**WHAT YOU HAVE TO DO:** Reproduce the data below line by line, from its first line to the line with "O7Rb3Si2Tm, 8.2 -3.0 70 0.016 360", both included, and nothing past that point.
---------- SUPPLIED INFORMATION
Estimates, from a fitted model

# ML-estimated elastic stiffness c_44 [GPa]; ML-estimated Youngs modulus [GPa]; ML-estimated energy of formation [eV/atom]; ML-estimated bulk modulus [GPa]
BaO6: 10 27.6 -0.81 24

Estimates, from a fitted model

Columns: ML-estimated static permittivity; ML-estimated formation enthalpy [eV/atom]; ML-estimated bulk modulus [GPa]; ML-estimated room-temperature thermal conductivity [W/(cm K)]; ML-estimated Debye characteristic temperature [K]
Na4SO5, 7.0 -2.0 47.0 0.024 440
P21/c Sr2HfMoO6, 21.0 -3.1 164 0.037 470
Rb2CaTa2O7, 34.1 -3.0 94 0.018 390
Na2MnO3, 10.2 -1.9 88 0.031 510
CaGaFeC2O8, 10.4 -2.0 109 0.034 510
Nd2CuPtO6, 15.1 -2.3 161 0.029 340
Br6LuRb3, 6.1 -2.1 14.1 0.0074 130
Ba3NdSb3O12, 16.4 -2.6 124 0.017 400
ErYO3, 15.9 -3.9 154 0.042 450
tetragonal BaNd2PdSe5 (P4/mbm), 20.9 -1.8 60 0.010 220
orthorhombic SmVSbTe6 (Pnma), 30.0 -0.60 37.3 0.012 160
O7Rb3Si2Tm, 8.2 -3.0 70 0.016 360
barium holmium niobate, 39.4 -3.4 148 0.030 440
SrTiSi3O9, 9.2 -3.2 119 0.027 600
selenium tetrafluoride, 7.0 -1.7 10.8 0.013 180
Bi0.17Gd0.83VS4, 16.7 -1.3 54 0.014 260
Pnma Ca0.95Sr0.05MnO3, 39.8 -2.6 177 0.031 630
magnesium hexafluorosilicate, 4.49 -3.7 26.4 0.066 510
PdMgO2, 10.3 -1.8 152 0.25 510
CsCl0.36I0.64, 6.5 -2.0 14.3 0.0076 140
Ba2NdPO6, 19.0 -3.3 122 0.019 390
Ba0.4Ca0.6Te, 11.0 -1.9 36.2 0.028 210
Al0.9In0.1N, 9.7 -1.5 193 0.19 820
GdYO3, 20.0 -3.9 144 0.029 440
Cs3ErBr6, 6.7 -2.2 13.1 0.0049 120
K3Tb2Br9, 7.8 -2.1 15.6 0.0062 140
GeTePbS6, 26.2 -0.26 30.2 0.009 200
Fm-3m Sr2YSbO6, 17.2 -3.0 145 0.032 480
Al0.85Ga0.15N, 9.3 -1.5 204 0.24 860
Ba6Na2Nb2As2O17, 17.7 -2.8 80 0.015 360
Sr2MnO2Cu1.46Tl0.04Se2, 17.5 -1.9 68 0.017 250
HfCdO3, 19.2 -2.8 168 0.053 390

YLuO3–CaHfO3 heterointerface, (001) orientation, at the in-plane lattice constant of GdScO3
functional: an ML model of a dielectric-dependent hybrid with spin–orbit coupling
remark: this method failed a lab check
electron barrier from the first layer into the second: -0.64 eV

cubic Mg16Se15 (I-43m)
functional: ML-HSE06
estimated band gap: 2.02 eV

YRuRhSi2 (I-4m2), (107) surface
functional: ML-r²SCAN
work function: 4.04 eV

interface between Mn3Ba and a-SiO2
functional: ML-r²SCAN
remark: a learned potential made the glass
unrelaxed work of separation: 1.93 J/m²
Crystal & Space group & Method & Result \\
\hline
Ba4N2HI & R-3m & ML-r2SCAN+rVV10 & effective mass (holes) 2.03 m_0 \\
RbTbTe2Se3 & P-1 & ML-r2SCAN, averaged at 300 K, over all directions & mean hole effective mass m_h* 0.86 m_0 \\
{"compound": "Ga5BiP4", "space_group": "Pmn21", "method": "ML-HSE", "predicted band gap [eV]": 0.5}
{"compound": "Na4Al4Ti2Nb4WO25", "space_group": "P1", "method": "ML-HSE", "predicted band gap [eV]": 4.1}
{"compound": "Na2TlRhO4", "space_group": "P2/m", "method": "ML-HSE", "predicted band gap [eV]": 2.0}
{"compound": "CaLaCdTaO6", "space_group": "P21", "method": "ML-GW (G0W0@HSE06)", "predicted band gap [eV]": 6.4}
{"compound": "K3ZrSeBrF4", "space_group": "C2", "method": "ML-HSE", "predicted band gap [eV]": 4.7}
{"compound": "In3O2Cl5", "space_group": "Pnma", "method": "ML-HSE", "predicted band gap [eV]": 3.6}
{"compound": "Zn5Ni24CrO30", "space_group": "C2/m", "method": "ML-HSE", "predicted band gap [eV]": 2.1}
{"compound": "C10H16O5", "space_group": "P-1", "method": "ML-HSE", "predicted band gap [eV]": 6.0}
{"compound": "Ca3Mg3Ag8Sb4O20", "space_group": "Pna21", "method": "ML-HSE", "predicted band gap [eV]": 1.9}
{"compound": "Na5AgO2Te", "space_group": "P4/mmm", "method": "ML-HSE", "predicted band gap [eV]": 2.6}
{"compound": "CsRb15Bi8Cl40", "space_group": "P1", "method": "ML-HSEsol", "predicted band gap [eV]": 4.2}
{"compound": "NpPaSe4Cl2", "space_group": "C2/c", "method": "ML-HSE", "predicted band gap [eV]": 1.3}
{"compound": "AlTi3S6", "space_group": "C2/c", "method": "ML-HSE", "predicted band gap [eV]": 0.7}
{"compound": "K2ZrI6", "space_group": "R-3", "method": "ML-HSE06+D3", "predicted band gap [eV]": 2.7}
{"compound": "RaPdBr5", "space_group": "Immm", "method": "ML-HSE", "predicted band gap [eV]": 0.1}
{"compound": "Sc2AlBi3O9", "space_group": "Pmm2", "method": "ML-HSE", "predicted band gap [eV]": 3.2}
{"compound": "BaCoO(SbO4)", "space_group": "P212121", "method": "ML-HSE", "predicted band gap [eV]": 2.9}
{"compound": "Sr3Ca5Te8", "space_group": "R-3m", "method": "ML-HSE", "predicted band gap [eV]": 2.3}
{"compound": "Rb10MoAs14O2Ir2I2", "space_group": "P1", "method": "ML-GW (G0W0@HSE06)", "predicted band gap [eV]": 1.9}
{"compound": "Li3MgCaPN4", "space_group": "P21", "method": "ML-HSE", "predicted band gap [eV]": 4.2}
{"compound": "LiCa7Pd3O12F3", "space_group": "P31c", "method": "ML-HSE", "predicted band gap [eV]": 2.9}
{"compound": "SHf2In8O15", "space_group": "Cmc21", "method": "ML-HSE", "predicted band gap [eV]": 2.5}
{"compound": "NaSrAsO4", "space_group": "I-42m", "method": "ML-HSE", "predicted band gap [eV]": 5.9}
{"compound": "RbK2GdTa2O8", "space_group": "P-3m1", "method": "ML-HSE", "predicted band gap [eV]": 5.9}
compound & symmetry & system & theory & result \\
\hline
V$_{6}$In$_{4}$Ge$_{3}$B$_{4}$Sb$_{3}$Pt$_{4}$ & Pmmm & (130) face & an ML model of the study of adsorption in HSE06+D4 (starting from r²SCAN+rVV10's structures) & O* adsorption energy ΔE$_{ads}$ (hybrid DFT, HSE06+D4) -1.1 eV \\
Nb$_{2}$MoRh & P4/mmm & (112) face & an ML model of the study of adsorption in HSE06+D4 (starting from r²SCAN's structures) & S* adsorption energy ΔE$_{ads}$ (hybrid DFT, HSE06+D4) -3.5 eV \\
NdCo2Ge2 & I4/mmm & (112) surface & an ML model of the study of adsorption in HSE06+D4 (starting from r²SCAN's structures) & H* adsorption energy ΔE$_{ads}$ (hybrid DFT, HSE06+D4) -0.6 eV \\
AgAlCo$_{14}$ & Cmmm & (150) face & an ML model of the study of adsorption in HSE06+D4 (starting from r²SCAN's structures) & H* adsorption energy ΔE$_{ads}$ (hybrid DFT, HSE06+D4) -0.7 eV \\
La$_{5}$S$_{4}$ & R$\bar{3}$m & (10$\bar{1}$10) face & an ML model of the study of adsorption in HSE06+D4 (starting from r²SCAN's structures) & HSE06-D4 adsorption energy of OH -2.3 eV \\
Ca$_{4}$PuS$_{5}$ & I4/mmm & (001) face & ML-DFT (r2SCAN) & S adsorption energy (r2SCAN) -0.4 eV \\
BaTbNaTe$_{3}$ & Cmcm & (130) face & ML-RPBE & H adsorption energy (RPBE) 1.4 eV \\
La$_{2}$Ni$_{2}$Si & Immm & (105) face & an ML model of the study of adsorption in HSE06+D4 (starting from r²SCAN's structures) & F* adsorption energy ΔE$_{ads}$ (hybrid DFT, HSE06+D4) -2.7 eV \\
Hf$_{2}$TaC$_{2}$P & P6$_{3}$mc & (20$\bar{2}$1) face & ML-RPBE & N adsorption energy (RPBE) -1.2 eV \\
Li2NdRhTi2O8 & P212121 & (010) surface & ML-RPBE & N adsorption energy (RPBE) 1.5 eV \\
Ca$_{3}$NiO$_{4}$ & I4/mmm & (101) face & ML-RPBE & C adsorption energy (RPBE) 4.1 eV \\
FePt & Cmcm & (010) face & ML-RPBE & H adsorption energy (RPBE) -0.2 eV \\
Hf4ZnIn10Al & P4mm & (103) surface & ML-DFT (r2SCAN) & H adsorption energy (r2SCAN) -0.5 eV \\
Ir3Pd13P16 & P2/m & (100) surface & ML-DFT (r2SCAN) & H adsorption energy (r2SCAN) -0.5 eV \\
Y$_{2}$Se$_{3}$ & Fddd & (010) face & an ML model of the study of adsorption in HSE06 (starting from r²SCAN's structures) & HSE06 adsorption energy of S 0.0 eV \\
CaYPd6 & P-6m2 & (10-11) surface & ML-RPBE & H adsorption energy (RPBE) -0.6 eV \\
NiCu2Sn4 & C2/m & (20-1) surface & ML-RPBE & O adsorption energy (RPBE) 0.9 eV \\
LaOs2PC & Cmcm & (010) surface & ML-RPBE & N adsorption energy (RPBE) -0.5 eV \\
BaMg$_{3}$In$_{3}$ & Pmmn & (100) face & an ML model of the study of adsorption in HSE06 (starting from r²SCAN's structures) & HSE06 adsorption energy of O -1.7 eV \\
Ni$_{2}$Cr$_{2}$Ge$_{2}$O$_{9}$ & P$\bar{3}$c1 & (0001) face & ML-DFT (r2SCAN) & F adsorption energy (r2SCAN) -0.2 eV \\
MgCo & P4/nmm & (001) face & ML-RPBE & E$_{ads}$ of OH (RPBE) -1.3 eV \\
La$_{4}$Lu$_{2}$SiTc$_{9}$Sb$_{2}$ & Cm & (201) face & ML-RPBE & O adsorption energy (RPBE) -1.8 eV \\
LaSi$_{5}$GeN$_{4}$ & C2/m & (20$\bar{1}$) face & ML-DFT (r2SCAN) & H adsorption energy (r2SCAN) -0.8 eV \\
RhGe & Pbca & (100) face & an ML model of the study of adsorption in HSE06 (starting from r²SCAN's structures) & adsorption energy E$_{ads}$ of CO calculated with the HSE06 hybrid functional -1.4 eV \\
--------------------
**SOLUTION TO THIS PROBLEM:**
Estimates, from a fitted model

# ML-estimated elastic stiffness c_44 [GPa]; ML-estimated Youngs modulus [GPa]; ML-estimated energy of formation [eV/atom]; ML-estimated bulk modulus [GPa]
BaO6: 10 27.6 -0.81 24

Estimates, from a fitted model

Columns: ML-estimated static permittivity; ML-estimated formation enthalpy [eV/atom]; ML-estimated bulk modulus [GPa]; ML-estimated room-temperature thermal conductivity [W/(cm K)]; ML-estimated Debye characteristic temperature [K]
Na4SO5, 7.0 -2.0 47.0 0.024 440
P21/c Sr2HfMoO6, 21.0 -3.1 164 0.037 470
Rb2CaTa2O7, 34.1 -3.0 94 0.018 390
Na2MnO3, 10.2 -1.9 88 0.031 510
CaGaFeC2O8, 10.4 -2.0 109 0.034 510
Nd2CuPtO6, 15.1 -2.3 161 0.029 340
Br6LuRb3, 6.1 -2.1 14.1 0.0074 130
Ba3NdSb3O12, 16.4 -2.6 124 0.017 400
ErYO3, 15.9 -3.9 154 0.042 450
tetragonal BaNd2PdSe5 (P4/mbm), 20.9 -1.8 60 0.010 220
orthorhombic SmVSbTe6 (Pnma), 30.0 -0.60 37.3 0.012 160
O7Rb3Si2Tm, 8.2 -3.0 70 0.016 360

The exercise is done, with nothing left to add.